PROBLEM = Write out each line of the entries below that holds the word "heat".

DATA EXTRACTS =
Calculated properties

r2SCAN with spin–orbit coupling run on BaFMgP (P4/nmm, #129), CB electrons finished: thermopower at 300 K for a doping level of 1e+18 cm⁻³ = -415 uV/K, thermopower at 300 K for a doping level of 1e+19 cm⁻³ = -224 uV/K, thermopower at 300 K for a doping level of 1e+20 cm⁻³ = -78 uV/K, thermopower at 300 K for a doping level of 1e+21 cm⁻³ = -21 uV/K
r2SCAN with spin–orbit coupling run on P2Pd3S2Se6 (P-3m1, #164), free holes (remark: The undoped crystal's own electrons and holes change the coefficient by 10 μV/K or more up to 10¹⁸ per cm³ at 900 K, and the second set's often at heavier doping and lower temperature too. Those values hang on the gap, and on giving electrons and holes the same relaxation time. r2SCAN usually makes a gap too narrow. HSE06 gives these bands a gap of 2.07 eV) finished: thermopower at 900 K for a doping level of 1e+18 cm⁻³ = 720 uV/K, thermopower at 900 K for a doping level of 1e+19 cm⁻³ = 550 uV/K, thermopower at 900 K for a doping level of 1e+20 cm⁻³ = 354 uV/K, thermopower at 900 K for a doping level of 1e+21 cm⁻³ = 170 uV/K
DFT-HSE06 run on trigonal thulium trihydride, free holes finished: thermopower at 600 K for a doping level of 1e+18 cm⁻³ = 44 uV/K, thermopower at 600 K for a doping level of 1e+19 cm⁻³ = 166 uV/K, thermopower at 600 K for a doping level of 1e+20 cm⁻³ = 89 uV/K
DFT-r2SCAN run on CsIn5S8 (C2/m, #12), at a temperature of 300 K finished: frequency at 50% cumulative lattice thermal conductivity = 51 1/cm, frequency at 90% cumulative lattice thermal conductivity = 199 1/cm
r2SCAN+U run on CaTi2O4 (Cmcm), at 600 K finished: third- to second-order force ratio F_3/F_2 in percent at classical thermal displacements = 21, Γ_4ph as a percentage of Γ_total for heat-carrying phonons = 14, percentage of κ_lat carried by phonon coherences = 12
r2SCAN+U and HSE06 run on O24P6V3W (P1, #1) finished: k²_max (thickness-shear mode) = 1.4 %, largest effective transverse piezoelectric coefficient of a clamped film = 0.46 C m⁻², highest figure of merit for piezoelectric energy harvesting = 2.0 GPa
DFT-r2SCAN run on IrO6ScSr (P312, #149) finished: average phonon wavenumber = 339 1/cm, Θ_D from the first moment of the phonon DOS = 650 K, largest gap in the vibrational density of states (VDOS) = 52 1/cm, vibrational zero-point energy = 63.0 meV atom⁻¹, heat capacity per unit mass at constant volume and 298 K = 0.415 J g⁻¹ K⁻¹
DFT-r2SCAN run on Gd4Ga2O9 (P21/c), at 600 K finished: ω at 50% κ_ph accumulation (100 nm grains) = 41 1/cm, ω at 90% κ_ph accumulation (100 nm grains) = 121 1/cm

EXERCISE OUTPUT =
r2SCAN+U run on CaTi2O4 (Cmcm), at 600 K finished: third- to second-order force ratio F_3/F_2 in percent at classical thermal displacements = 21, Γ_4ph as a percentage of Γ_total for heat-carrying phonons = 14, percentage of κ_lat carried by phonon coherences = 12
DFT-r2SCAN run on IrO6ScSr (P312, #149) finished: average phonon wavenumber = 339 1/cm, Θ_D from the first moment of the phonon DOS = 650 K, largest gap in the vibrational density of states (VDOS) = 52 1/cm, vibrational zero-point energy = 63.0 meV atom⁻¹, heat capacity per unit mass at constant volume and 298 K = 0.415 J g⁻¹ K⁻¹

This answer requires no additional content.